= Your task =
The records come next. Copy all of them exactly.

= Records for the task =
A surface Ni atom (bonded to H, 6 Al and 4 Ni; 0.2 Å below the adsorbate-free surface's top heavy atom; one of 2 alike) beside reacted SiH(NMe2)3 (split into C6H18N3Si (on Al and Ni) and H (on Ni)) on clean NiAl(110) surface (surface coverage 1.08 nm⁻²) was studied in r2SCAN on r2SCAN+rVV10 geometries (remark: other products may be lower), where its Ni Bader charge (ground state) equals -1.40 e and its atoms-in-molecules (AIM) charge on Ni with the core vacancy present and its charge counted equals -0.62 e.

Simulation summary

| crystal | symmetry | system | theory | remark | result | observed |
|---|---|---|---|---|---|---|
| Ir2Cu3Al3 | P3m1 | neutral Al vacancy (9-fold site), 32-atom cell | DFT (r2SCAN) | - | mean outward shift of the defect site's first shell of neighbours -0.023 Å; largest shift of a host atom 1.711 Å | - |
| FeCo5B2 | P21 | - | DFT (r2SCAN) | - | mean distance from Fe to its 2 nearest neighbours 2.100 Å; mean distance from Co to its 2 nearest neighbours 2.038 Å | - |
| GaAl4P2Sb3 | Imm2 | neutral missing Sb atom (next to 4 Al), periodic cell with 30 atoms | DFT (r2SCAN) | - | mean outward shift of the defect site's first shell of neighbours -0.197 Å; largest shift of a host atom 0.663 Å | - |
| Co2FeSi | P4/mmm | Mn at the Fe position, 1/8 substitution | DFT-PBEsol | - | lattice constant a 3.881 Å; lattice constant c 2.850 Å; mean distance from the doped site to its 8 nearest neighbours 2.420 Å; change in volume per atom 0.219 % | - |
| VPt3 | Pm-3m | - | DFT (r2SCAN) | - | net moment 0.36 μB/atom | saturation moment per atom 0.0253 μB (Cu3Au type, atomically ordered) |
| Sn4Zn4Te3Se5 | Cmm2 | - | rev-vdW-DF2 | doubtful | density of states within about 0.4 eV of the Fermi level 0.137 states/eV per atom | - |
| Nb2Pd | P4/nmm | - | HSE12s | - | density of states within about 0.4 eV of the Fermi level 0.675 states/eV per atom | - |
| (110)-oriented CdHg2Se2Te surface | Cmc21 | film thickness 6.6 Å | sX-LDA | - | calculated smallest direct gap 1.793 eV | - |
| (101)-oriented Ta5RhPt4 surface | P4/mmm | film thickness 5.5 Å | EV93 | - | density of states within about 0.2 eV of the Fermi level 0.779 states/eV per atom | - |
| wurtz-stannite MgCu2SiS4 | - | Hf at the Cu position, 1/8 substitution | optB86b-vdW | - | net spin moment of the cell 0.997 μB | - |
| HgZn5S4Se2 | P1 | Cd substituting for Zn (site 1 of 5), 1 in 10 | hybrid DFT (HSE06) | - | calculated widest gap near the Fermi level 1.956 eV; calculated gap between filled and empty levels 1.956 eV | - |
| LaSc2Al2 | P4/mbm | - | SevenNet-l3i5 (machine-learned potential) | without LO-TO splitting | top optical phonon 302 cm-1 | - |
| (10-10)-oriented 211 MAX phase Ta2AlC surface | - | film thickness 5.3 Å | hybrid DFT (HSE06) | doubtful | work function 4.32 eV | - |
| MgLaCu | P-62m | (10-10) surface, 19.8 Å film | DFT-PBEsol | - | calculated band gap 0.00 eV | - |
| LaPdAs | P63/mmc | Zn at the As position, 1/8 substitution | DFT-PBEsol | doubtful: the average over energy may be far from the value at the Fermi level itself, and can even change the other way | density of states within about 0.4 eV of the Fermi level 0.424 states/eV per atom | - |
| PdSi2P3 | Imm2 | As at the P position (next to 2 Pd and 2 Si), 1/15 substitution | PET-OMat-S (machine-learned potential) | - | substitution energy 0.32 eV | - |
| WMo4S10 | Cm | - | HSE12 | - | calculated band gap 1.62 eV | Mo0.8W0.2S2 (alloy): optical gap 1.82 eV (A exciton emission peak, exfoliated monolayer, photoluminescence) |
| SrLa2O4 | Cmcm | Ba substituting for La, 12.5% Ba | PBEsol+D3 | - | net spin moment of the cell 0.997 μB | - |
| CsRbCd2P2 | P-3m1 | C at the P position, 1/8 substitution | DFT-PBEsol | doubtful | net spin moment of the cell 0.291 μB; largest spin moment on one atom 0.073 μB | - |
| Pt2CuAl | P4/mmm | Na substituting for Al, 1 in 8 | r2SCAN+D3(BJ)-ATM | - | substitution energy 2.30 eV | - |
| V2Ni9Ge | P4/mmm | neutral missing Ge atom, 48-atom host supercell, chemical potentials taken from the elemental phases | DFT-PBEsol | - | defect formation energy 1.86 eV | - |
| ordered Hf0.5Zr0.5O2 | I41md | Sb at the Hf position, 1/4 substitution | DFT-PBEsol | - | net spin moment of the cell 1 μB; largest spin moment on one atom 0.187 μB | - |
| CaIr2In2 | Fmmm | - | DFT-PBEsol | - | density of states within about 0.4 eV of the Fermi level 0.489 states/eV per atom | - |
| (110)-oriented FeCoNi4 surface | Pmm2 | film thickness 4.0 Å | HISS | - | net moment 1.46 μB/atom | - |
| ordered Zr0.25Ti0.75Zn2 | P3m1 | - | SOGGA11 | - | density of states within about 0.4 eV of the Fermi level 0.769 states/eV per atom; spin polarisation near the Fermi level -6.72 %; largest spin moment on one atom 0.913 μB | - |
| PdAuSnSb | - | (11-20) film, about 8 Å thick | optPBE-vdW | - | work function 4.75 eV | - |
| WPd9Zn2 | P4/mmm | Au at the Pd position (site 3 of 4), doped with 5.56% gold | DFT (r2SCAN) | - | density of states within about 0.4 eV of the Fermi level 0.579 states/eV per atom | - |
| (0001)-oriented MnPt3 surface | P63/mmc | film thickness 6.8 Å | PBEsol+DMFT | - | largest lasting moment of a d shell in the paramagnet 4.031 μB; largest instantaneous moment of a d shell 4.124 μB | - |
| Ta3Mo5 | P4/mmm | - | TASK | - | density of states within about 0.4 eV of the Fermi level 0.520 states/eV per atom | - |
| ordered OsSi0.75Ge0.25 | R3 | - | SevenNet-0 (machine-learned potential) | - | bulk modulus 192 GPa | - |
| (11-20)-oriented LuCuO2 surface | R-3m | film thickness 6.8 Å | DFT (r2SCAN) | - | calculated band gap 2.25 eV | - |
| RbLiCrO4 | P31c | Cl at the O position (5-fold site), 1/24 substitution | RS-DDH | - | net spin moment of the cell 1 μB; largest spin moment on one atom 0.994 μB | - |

= Answer for the task =
A surface Ni atom (bonded to H, 6 Al and 4 Ni; 0.2 Å below the adsorbate-free surface's top heavy atom; one of 2 alike) beside reacted SiH(NMe2)3 (split into C6H18N3Si (on Al and Ni) and H (on Ni)) on clean NiAl(110) surface (surface coverage 1.08 nm⁻²) was studied in r2SCAN on r2SCAN+rVV10 geometries (remark: other products may be lower), where its Ni Bader charge (ground state) equals -1.40 e and its atoms-in-molecules (AIM) charge on Ni with the core vacancy present and its charge counted equals -0.62 e.

Simulation summary

| crystal | symmetry | system | theory | remark | result | observed |
|---|---|---|---|---|---|---|
| Ir2Cu3Al3 | P3m1 | neutral Al vacancy (9-fold site), 32-atom cell | DFT (r2SCAN) | - | mean outward shift of the defect site's first shell of neighbours -0.023 Å; largest shift of a host atom 1.711 Å | - |
| FeCo5B2 | P21 | - | DFT (r2SCAN) | - | mean distance from Fe to its 2 nearest neighbours 2.100 Å; mean distance from Co to its 2 nearest neighbours 2.038 Å | - |
| GaAl4P2Sb3 | Imm2 | neutral missing Sb atom (next to 4 Al), periodic cell with 30 atoms | DFT (r2SCAN) | - | mean outward shift of the defect site's first shell of neighbours -0.197 Å; largest shift of a host atom 0.663 Å | - |
| Co2FeSi | P4/mmm | Mn at the Fe position, 1/8 substitution | DFT-PBEsol | - | lattice constant a 3.881 Å; lattice constant c 2.850 Å; mean distance from the doped site to its 8 nearest neighbours 2.420 Å; change in volume per atom 0.219 % | - |
| VPt3 | Pm-3m | - | DFT (r2SCAN) | - | net moment 0.36 μB/atom | saturation moment per atom 0.0253 μB (Cu3Au type, atomically ordered) |
| Sn4Zn4Te3Se5 | Cmm2 | - | rev-vdW-DF2 | doubtful | density of states within about 0.4 eV of the Fermi level 0.137 states/eV per atom | - |
| Nb2Pd | P4/nmm | - | HSE12s | - | density of states within about 0.4 eV of the Fermi level 0.675 states/eV per atom | - |
| (110)-oriented CdHg2Se2Te surface | Cmc21 | film thickness 6.6 Å | sX-LDA | - | calculated smallest direct gap 1.793 eV | - |
| (101)-oriented Ta5RhPt4 surface | P4/mmm | film thickness 5.5 Å | EV93 | - | density of states within about 0.2 eV of the Fermi level 0.779 states/eV per atom | - |
| wurtz-stannite MgCu2SiS4 | - | Hf at the Cu position, 1/8 substitution | optB86b-vdW | - | net spin moment of the cell 0.997 μB | - |
| HgZn5S4Se2 | P1 | Cd substituting for Zn (site 1 of 5), 1 in 10 | hybrid DFT (HSE06) | - | calculated widest gap near the Fermi level 1.956 eV; calculated gap between filled and empty levels 1.956 eV | - |
| LaSc2Al2 | P4/mbm | - | SevenNet-l3i5 (machine-learned potential) | without LO-TO splitting | top optical phonon 302 cm-1 | - |
| (10-10)-oriented 211 MAX phase Ta2AlC surface | - | film thickness 5.3 Å | hybrid DFT (HSE06) | doubtful | work function 4.32 eV | - |
| MgLaCu | P-62m | (10-10) surface, 19.8 Å film | DFT-PBEsol | - | calculated band gap 0.00 eV | - |
| LaPdAs | P63/mmc | Zn at the As position, 1/8 substitution | DFT-PBEsol | doubtful: the average over energy may be far from the value at the Fermi level itself, and can even change the other way | density of states within about 0.4 eV of the Fermi level 0.424 states/eV per atom | - |
| PdSi2P3 | Imm2 | As at the P position (next to 2 Pd and 2 Si), 1/15 substitution | PET-OMat-S (machine-learned potential) | - | substitution energy 0.32 eV | - |
| WMo4S10 | Cm | - | HSE12 | - | calculated band gap 1.62 eV | Mo0.8W0.2S2 (alloy): optical gap 1.82 eV (A exciton emission peak, exfoliated monolayer, photoluminescence) |
| SrLa2O4 | Cmcm | Ba substituting for La, 12.5% Ba | PBEsol+D3 | - | net spin moment of the cell 0.997 μB | - |
| CsRbCd2P2 | P-3m1 | C at the P position, 1/8 substitution | DFT-PBEsol | doubtful | net spin moment of the cell 0.291 μB; largest spin moment on one atom 0.073 μB | - |
| Pt2CuAl | P4/mmm | Na substituting for Al, 1 in 8 | r2SCAN+D3(BJ)-ATM | - | substitution energy 2.30 eV | - |
| V2Ni9Ge | P4/mmm | neutral missing Ge atom, 48-atom host supercell, chemical potentials taken from the elemental phases | DFT-PBEsol | - | defect formation energy 1.86 eV | - |
| ordered Hf0.5Zr0.5O2 | I41md | Sb at the Hf position, 1/4 substitution | DFT-PBEsol | - | net spin moment of the cell 1 μB; largest spin moment on one atom 0.187 μB | - |
| CaIr2In2 | Fmmm | - | DFT-PBEsol | - | density of states within about 0.4 eV of the Fermi level 0.489 states/eV per atom | - |
| (110)-oriented FeCoNi4 surface | Pmm2 | film thickness 4.0 Å | HISS | - | net moment 1.46 μB/atom | - |
| ordered Zr0.25Ti0.75Zn2 | P3m1 | - | SOGGA11 | - | density of states within about 0.4 eV of the Fermi level 0.769 states/eV per atom; spin polarisation near the Fermi level -6.72 %; largest spin moment on one atom 0.913 μB | - |
| PdAuSnSb | - | (11-20) film, about 8 Å thick | optPBE-vdW | - | work function 4.75 eV | - |
| WPd9Zn2 | P4/mmm | Au at the Pd position (site 3 of 4), doped with 5.56% gold | DFT (r2SCAN) | - | density of states within about 0.4 eV of the Fermi level 0.579 states/eV per atom | - |
| (0001)-oriented MnPt3 surface | P63/mmc | film thickness 6.8 Å | PBEsol+DMFT | - | largest lasting moment of a d shell in the paramagnet 4.031 μB; largest instantaneous moment of a d shell 4.124 μB | - |
| Ta3Mo5 | P4/mmm | - | TASK | - | density of states within about 0.4 eV of the Fermi level 0.520 states/eV per atom | - |
| ordered OsSi0.75Ge0.25 | R3 | - | SevenNet-0 (machine-learned potential) | - | bulk modulus 192 GPa | - |
| (11-20)-oriented LuCuO2 surface | R-3m | film thickness 6.8 Å | DFT (r2SCAN) | - | calculated band gap 2.25 eV | - |
| RbLiCrO4 | P31c | Cl at the O position (5-fold site), 1/24 substitution | RS-DDH | - | net spin moment of the cell 1 μB; largest spin moment on one atom 0.994 μB | - |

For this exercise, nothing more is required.